Read the data below line by line and copy each one with "atoms" in it.

********************

O 11.206 6.27 11.557
O 4.062 26.812 11.588
Ba 8.309 10.68 11.717
O 1.465 16.831 11.748
O 7.776 19.161 11.82
O -0.696 10.614 16.314
O 5.616 12.944 16.387
Ba -1.229 19.095 16.417
O 3.019 2.962 16.547
O 0.031 2.687 16.638
O 8.478 23.505 16.577
O 9.434 8.37 16.665
O -0.708 22.764 16.656
O 2.174 24.269 16.661
Ba 5.07 28.44 16.682
O 6.358 8.864 16.817
O 5.611 25.108 16.76
O 3.108 15.133 16.876
O 0.031 14.628 16.998
O 9.385 20.573 17.042
O 6.327 21.013 17.171
O 0.968 5.398 17.277
O 7.19 5.992 17.27
O 3.099 27.1 17.265
O 3.896 6.884 17.387
O 0.102 26.833 17.443
Ba 10.53 1.348 17.534
O 10.157 4.156 17.487
O 7.995 1.644 17.629
O 0.868 17.43 17.626
O 7.145 18.161 17.614
Tb 7.923 3.888 17.659
O -2.424 16.613 17.652
Tb 1.666 1.184 17.781
Tb 1.75 7.437 17.769
Ba 4.121 10.733 17.807
Ba 10.413 12.792 17.844
O 3.855 18.953 17.771
O 1.788 9.604 17.882
O 8.105 13.915 18.005
Tb 8.012 16.107 18.024
Tb 5.715 1.208 18.115
Tb 7.936 10.107 18.12
Tb 1.668 19.495 18.118
O -2.387 28.307 18.069
O 12.444 0.03 18.208
Tb 1.645 13.347 18.232
O 1.747 21.672 18.24
Ba 4.045 22.845 18.247
Tb -0.302 4.08 18.265
Tb 5.939 7.362 18.279
Ba -2.133 25.162 18.287
O 1.404 29.434 18.254
O 5.861 3.475 18.424
O 8.036 26.012 18.38
Tb 8.013 28.269 18.441
O -0.355 7.728 18.537
Tb -0.413 10.07 18.464
Tb 7.935 22.266 18.482
Tb 5.893 13.39 18.574
Tb -0.388 16.041 18.554
Tb 5.909 19.527 18.641
Tb 1.599 25.498 18.62
O 5.937 15.666 18.783
Tb -0.462 22.213 18.798
O 3.645 1.076 18.868
O 6.372 11.319 18.917
O 0.035 12.099 18.941
O -0.414 19.878 18.888
O 10.028 10.168 18.959
O 3.736 13.168 19.014
Tb 5.862 25.513 18.952
Tb -0.312 28.368 18.982
Ba 3.409 3.685 19.125
O 5.862 27.835 19.089
Ba 9.759 7.581 19.223
O 1.061 2.864 19.273
O 6.313 23.435 19.275
O 0.008 24.222 19.301
O 7.437 8.302 19.433
Ba 3.434 15.928 19.359
O -2.605 22.288 19.376
O 3.691 25.308 19.458
O 1.155 15.066 19.629
Ba -2.845 19.771 19.722
O 7.418 20.449 19.791
Ba 3.329 27.979 19.854
O 1.01 27.166 20.097

A (201) slab (20 Ba, 80 O and 40 Tb atoms), relaxed in r2SCAN:
140
Lattice="3.4916 0 0 1.7458 33.8278 0 0 0 35.6662" pbc="T T F"
O 1.746 8.016 7.933
O 3.492 11.25 8.278
Tb 3.492 7.019 8.827
Tb 1.746 10.066 8.846
O 1.746 22.44 8.983
Ba 3.491 13.303 9.56
O 1.746 18.456 9.713
Ba 3.492 24.191 9.719
O 1.746 26.416 9.672
O 3.492 29.812 9.655
O 1.746 15.447 9.93
Tb 3.492 17.053 9.897
O 3.491 3.021 10.032
O 1.746 6.112 10.135
O 3.492 8.814 10.105
Tb 1.746 20.741 10.076
Tb 3.492 27.614 10.358
Tb 1.746 30.648 10.649
Ba 3.491 0.592 10.874
Tb 1.746 3.948 10.946
O 1.746 11.418 10.905
O 3.492 20.629 11.415
O 3.492 32.268 11.411
O 1.746 28.783 11.683
Ba 1.746 8.138 11.8
O 3.492 16.833 12.024
O 1.746 23.367 11.997
O 1.746 1.991 12.265
O 3.492 13.81 12.266
O 3.492 26.347 12.296
Tb 3.492 11.468 12.436
Tb 1.746 15.207 12.396
O 3.491 4.455 12.738
Ba 1.746 18.841 12.83
Tb 3.492 22.316 13.091
Tb 1.746 25.366 13.223
O 3.492 9.371 13.437
Ba 3.491 28.747 13.638
Tb 3.491 2.363 13.743
Tb 3.492 32.462 13.726
O 3.492 0.084 13.841
O 1.746 11.786 13.952
O 1.746 30.91 14.056
Ba 1.746 5.683 14.245
O 1.746 21.31 14.213
O 3.492 24.126 14.384
O 1.746 15.7 14.583
O 3.492 18.845 14.798
O 1.746 26.829 15.031
Tb 1.746 9.78 15.143
O 1.746 2.498 15.286
Ba 3.492 13.268 15.412
Tb 3.492 16.799 15.713
O 3.492 5.07 16.037
O 1.746 7.675 15.959
Tb 1.746 19.936 16.036
O 3.491 32.337 16.092
Ba 1.746 23.368 16.299
O 3.492 10.305 16.392
O 3.491 29.297 16.44
Tb 1.746 30.74 16.371
Tb 3.492 26.957 16.513
Ba 3.492 0.471 16.619
O 1.746 17.829 16.898
O 3.492 21.028 17.024
Tb 1.746 3.884 17.122
Tb 3.492 7.064 17.289
O 1.746 12.619 17.336
O 3.492 15.339 17.407
O 3.492 24.975 17.582
O 1.746 27.265 18.084
O 3.492 3.074 18.26
O 1.746 5.793 18.33
Tb 3.492 11.348 18.377
Tb 1.746 14.528 18.544
O 1.746 31.212 18.642
O 1.746 0.583 18.769
Ba 3.491 17.941 19.047
O 1.746 22.943 19.226
Tb 1.746 25.283 19.153
O 3.492 8.107 19.274
Tb 3.492 21.501 19.295
Ba 3.492 28.872 19.367
O 3.492 13.342 19.629
O 1.746 19.903 19.574
Tb 3.492 32.304 19.63
O 1.746 10.737 19.707
Tb 3.492 1.613 19.954
Ba 3.492 5.144 20.254
O 1.746 15.914 20.381
Tb 1.746 8.633 20.523
O 3.492 25.411 20.636
O 1.746 33.395 20.868
O 1.746 2.712 21.083
O 1.746 28.115 21.282
Ba 1.746 12.729 21.421
O 3.492 30.93 21.453
O 3.492 21.33 21.61
O 1.746 6.627 21.715
O 3.492 18.328 21.825
Tb 3.492 16.05 21.923
Tb 1.746 19.778 21.941
Ba 1.746 23.493 22.028
O 3.492 9.042 22.23
Tb 3.492 26.874 22.444
Tb 1.746 29.924 22.575
Ba 3.491 33.399 22.836
O 3.492 13.957 22.928
Tb 3.492 6.944 23.23
Tb 1.746 3.205 23.27
O 3.492 4.602 23.4
O 1.746 16.421 23.401
O 1.746 25.893 23.371
O 3.492 1.579 23.642
O 3.492 28.873 23.669

Relaxed structures: Fm-3m Ag(111) on F-43m BeSe(111)A

7 cells of Ag(111) on 4 of BeSe(111)A, with [12-3] along [10-1]; the film is strained by −4.5% and −4.5% in the plane and +3.8% along its normal. The learned potential PET-MAD placed the film on the substrate, for up to three pairs of terminations. DFT then relaxed up to 6 Å on each side of the interface, with the rest of the substrate held and the rest of the film rigid, and the same atoms of each slab alone.

The interface (Ag35Be32Se32), relaxed in r2SCAN+rVV10:
99
Lattice="7.291 0 0 3.6455 6.3142 0 0 0 48" pbc="T T F"
Be 1.827 3.153 7.204
Se 5.47 1.049 7.269
Se 1.827 1.054 7.302
Se 3.643 4.205 7.303
Se 7.3 4.203 7.302
Be 3.772 2.031 8.172
Be 7.172 2.031 8.169
Be 5.473 5.257 8.243
Be 9.114 5.4 8.172
Se 3.65 2.103 10.402
Se 7.291 2.102 10.398
Se 5.47 5.261 10.419
Se 9.116 5.264 10.402
Be 3.667 0.012 11.143
Be 7.273 0.012 11.143
Be 5.471 3.134 11.143
Be 1.823 3.156 11.137
Se 0 0 13.367
Se 3.646 0 13.367
Se 1.823 3.157 13.367
Se 5.468 3.157 13.367
Be 1.823 1.052 14.111
Be 5.468 1.052 14.111
Be 3.646 4.209 14.111
Be 7.291 4.209 14.111
Se 1.823 1.052 16.343
Se 5.468 1.052 16.343
Se 3.646 4.209 16.343
Se 7.291 4.209 16.343
Be 3.646 2.105 17.088
Be 7.291 2.105 17.088
Be 5.468 5.262 17.088
Be 9.114 5.262 17.088
Se 3.646 2.105 19.32
Se 7.291 2.105 19.32
Se 5.468 5.262 19.32
Se 9.114 5.262 19.32
Be 0 0 20.064
Be 3.646 0 20.064
Be 1.823 3.157 20.064
Be 5.468 3.157 20.064
Se 0 0 22.297
Se 3.646 0 22.297
Se 1.823 3.157 22.297
Se 5.468 3.157 22.297
Be 1.823 1.052 23.041
Be 5.468 1.052 23.041
Be 3.646 4.209 23.041
Be 7.291 4.209 23.041
Se 5.467 1.048 25.268
Se 1.817 1.054 25.268
Se 3.648 4.213 25.269
Se 7.29 4.21 25.271
Be 3.644 2.105 25.964
Be 7.283 2.105 26.003
Be 5.47 5.268 26.005
Be 9.115 5.257 26.005
Se 3.643 2.105 28.223
Se 7.284 2.059 28.245
Se 5.43 5.289 28.251
Se 9.152 5.28 28.251
Be 5.526 3.201 28.8
Be 9.042 3.185 28.804
Be 7.299 6.242 28.802
Ag 7.291 0.002 30.311
Ag 4.7 0.89 31.125
Ag 2.067 1.806 31.119
Ag 6.772 2.687 31.098
Ag 4.174 3.63 31.123
Ag 8.871 4.524 31.096
Ag 6.231 5.425 31.099
Ag 1.548 0.296 33.486
Ag 6.27 1.187 33.484
Ag 8.347 3.012 33.531
Ag 5.736 3.897 33.533
Ag 3.137 4.829 33.487
Ag 7.808 5.715 33.534
Ag 3.653 2.103 33.564
Ag 3.144 0.579 35.948
Ag 7.831 1.481 35.948
Ag 5.227 2.383 35.948
Ag 2.623 3.285 35.948
Ag 7.31 4.187 35.948
Ag 4.706 5.089 35.948
Ag 9.393 5.991 35.948
Ag 4.708 0.884 38.38
Ag 2.104 1.786 38.38
Ag 6.792 2.688 38.38
Ag 4.188 3.59 38.38
Ag 8.875 4.492 38.38
Ag 6.271 5.394 38.38
Ag 3.667 6.296 38.38
Ag 1.584 0.283 40.845
Ag 6.271 1.185 40.845
Ag 3.667 2.087 40.845
Ag 8.354 2.989 40.845
Ag 5.75 3.891 40.845
Ag 3.146 4.793 40.845
Ag 7.833 5.695 40.845

The strained slab of Fm-3m Ag(111) alone (Ag35), relaxed in r2SCAN+rVV10:
35
Lattice="7.291 0 0 3.6455 6.3142 0 0 0 23.04" pbc="T T F"
Ag 0.013 0.004 6.623
Ag 4.7 0.906 6.623
Ag 2.096 1.808 6.623
Ag 6.783 2.71 6.623
Ag 4.179 3.612 6.623
Ag 8.866 4.514 6.623
Ag 6.262 5.416 6.623
Ag 1.576 0.304 9.087
Ag 6.263 1.206 9.087
Ag 3.659 2.108 9.087
Ag 8.346 3.01 9.087
Ag 5.742 3.912 9.087
Ag 3.138 4.814 9.087
Ag 7.825 5.716 9.087
Ag 3.138 0.606 11.52
Ag 7.825 1.508 11.52
Ag 5.221 2.41 11.52
Ag 2.617 3.312 11.52
Ag 7.304 4.214 11.52
Ag 4.7 5.116 11.52
Ag 9.387 6.018 11.52
Ag 0.016 0.009 13.953
Ag 4.703 0.911 13.953
Ag 2.099 1.813 13.953
Ag 6.786 2.716 13.953
Ag 4.182 3.618 13.953
Ag 8.869 4.519 13.953
Ag 6.265 5.421 13.953
Ag 1.578 0.31 16.417
Ag 6.265 1.212 16.417
Ag 3.661 2.114 16.417
Ag 8.348 3.016 16.417
Ag 5.744 3.918 16.417
Ag 3.14 4.82 16.417
Ag 7.828 5.722 16.417

The interface (Ag35Be32Se32), relaxed in r2SCAN+rVV10:
99
Lattice="7.291 0 0 3.6455 6.3142 0 0 0 50.4" pbc="T T F"
Se 1.846 1.063 7.677
Se 5.451 1.058 7.672
Se 3.643 4.186 7.672
Be 3.651 2.104 8.54
Be 7.292 1.642 8.599
Be 5.066 5.489 8.599
Be 9.51 5.487 8.597
Se 7.293 2.123 10.748
Se 5.487 5.253 10.75
Se 9.098 5.252 10.746
Se 3.647 2.105 10.774
Be 0 0 11.502
Be 3.647 0.022 11.496
Be 1.843 3.148 11.497
Be 5.451 3.147 11.496
Se 0 0 13.724
Se 3.646 0 13.724
Se 1.823 3.157 13.724
Se 5.468 3.157 13.724
Be 1.823 1.052 14.468
Be 5.468 1.052 14.468
Be 3.646 4.209 14.468
Be 7.291 4.209 14.468
Se 1.823 1.052 16.7
Se 5.468 1.052 16.7
Se 3.646 4.209 16.7
Se 7.291 4.209 16.7
Be 3.646 2.105 17.444
Be 7.291 2.105 17.444
Be 5.468 5.262 17.444
Be 9.114 5.262 17.444
Se 3.646 2.105 19.677
Se 7.291 2.105 19.677
Se 5.468 5.262 19.677
Se 9.114 5.262 19.677
Be 0 0 20.421
Be 3.646 0 20.421
Be 1.823 3.157 20.421
Be 5.468 3.157 20.421
Se 0 0 22.653
Se 3.646 0 22.653
Se 1.823 3.157 22.653
Se 5.468 3.157 22.653
Be 1.823 1.052 23.397
Be 5.468 1.052 23.397
Be 3.646 4.209 23.397
Be 7.291 4.209 23.397
Se 5.468 1.016 25.637
Se 1.822 1.052 25.61
Se 3.613 4.226 25.637
Se 7.321 4.227 25.636
Be 3.662 2.113 26.3
Be 7.273 2.115 26.298
Be 5.467 5.24 26.297
Be 9.113 5.261 26.563
Se 3.673 2.118 28.508
Se 7.26 2.124 28.503
Se 5.463 5.225 28.501
Se 9.11 5.26 29.007
Be 5.466 3.156 29.054
Be 0.167 0.101 29.428
Be 3.467 0.092 29.432
Be 1.822 2.955 29.435
Se 1.811 1.041 30.857
Ag 4.921 1.671 32.86
Ag 6.979 3.469 32.867
Ag 4.396 4.354 32.862
Ag 9.076 5.268 32.882
Ag 2.312 2.604 33.048
Ag 7.479 0.749 33.055
Ag 6.505 6.145 33.063
Ag 4.399 0.159 35.403
Ag 1.786 1.054 35.445
Ag 6.475 1.96 35.408
Ag 3.872 2.854 35.406
Ag 8.546 3.762 35.4
Ag 5.949 4.66 35.411
Ag 3.352 5.551 35.401
Ag 5.957 0.421 37.846
Ag 3.354 1.323 37.846
Ag 8.041 2.225 37.846
Ag 5.437 3.128 37.846
Ag 2.833 4.03 37.846
Ag 7.52 4.932 37.846
Ag 4.916 5.834 37.846
Ag 7.522 0.727 40.279
Ag 4.918 1.629 40.279
Ag 2.315 2.531 40.279
Ag 7.002 3.433 40.279
Ag 4.398 4.335 40.279
Ag 9.085 5.237 40.279
Ag 6.481 6.139 40.279
Ag 4.398 0.125 42.743
Ag 1.794 1.027 42.743
Ag 6.481 1.929 42.743
Ag 3.877 2.831 42.743
Ag 8.564 3.733 42.743
Ag 5.96 4.636 42.743
Ag 3.356 5.537 42.743
P 4.022 -1.384 -15.341
P 6.831 1.416 -15.327
P 4.038 4.048 -15.327
P 9.467 4.062 -15.321
P 12.277 6.845 -15.337
P 6.812 6.853 -15.325
Al 2.728 5.536 -14.07
Al 10.782 8.143 -14.083
Al 2.695 -0.001 -13.967
Al 5.456 2.759 -13.957
Al 5.4 8.16 -13.954
Al 10.858 2.736 -13.943
Al 8.151 5.464 -13.95
Al 8.139 10.897 -13.939
Se 11.724 10.023 -13.044
Se 4.245 1.208 -12.583
Se 12.117 4.216 -12.513
Se 6.645 4.259 -12.506
Se 4.122 6.714 -12.496
Se 9.64 6.716 -12.514
Se 6.674 9.608 -12.516
Se 9.482 12.272 -12.472
Zn 8.109 8.139 -11.165
Zn 8.051 2.794 -11.058
Zn 2.721 8.252 -11.11
Zn 3.21 2.258 -10.68
Se 12.419 9.341 -10.559
Se 9.534 4.181 -9.69
Se 6.74 6.694 -9.728
Se 4.242 9.544 -9.665
Se 9.388 9.589 -9.716
Se 12.12 12.403 -9.702
Se 6.732 1.274 -9.632
Se 4.547 4.024 -9.584
Se 12.345 6.307 -9.598
Al 2.64 5.256 -8.618
Al 11.089 8.203 -8.619
Al 8.177 5.492 -8.225
Al 5.457 8.067 -8.244
Al 8.1 10.823 -8.201
Al 10.845 13.689 -8.202
Al 2.839 -0.204 -8.061
Al 5.615 2.663 -8.037
Se 3.94 6.737 -6.983
Se 9.581 6.961 -6.981
Se 1.453 3.986 -6.936
Se 6.838 9.386 -6.754
Se 9.439 12.28 -6.818
Se 4.069 1.374 -6.693
Se 7.009 4.054 -6.664
Se 1.421 9.35 -6.638
Zn 5.381 5.474 -5.493
Zn 10.836 5.506 -5.497
Zn 10.909 10.828 -5.517
Zn 5.471 10.827 -5.325
Se 1.438 1.502 -4.13
Se 3.953 3.989 -4.111
Se 9.417 4.004 -4.099
Se 1.444 6.878 -4.105
Se 6.876 6.923 -4.125
Se 3.936 9.383 -4.08
Se 9.395 9.435 -4.127
Se 6.92 12.367 -4.073
Al 5.417 2.742 -2.669
Al 2.708 5.445 -2.66
Al 8.134 5.459 -2.687
Al 5.431 8.156 -2.657
Al 10.865 8.201 -2.693
Al 2.666 10.894 -2.697
Al 8.161 10.887 -2.652
Al 10.874 13.609 -2.674
P 9.533 6.811 -1.35
P 1.305 4.134 -1.295
P 6.741 4.142 -1.308
P 4.113 6.761 -1.294
P 1.299 9.58 -1.304
P 6.731 9.576 -1.303
P 4.066 12.212 -1.346
P 9.555 12.216 -1.293
Si 10.852 5.506 -0.059
Zn 2.712 2.737 -0.005
Zn 2.712 8.174 -0.01
Zn 8.14 8.174 -0.012
Si 5.365 10.897 -0.049
Si 10.871 10.897 -0.006
Zn 8.142 13.617 -0.006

********************

_Task response:_
A (201) slab (20 Ba, 80 O and 40 Tb atoms), relaxed in r2SCAN:
7 cells of Ag(111) on 4 of BeSe(111)A, with [12-3] along [10-1]; the film is strained by −4.5% and −4.5% in the plane and +3.8% along its normal. The learned potential PET-MAD placed the film on the substrate, for up to three pairs of terminations. DFT then relaxed up to 6 Å on each side of the interface, with the rest of the substrate held and the rest of the film rigid, and the same atoms of each slab alone.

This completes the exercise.